Task goal:
Without skipping anything, transcribe the listing that follows.

*****

Computed values

crystal & symmetry & method & remark & result \\
\hline
SrH2PbO2Br2 & Cm & HSE06+BSE & - & ground-state direct-exciton binding energy 0.576 eV; E_opt (first bright exciton) 3.677 eV; n at 589 nm including e–h interaction 2.232 \\
MnFe2Pd & I4/mmm & MACE-MPA-0 (machine-learned potential) & not the ground state; doubtful: it relaxed to a cell whose proportions differ from the given one's by over 8% & E_f 0.04 eV atom⁻¹ \\
Hg₃Zn₃S₄Se₂ & P3m1 & DFT (PBEsol) & - & calculated lowest direct band-gap energy E_dir 0.218 eV \\
Zr₂Te₄SeS & Pm & HSE06+D3(BJ) & - & calculated bandgap 0.00 eV \\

*****

Task output:
Computed values

crystal & symmetry & method & remark & result \\
\hline
SrH2PbO2Br2 & Cm & HSE06+BSE & - & ground-state direct-exciton binding energy 0.576 eV; E_opt (first bright exciton) 3.677 eV; n at 589 nm including e–h interaction 2.232 \\
MnFe2Pd & I4/mmm & MACE-MPA-0 (machine-learned potential) & not the ground state; doubtful: it relaxed to a cell whose proportions differ from the given one's by over 8% & E_f 0.04 eV atom⁻¹ \\
Hg₃Zn₃S₄Se₂ & P3m1 & DFT (PBEsol) & - & calculated lowest direct band-gap energy E_dir 0.218 eV \\
Zr₂Te₄SeS & Pm & HSE06+D3(BJ) & - & calculated bandgap 0.00 eV \\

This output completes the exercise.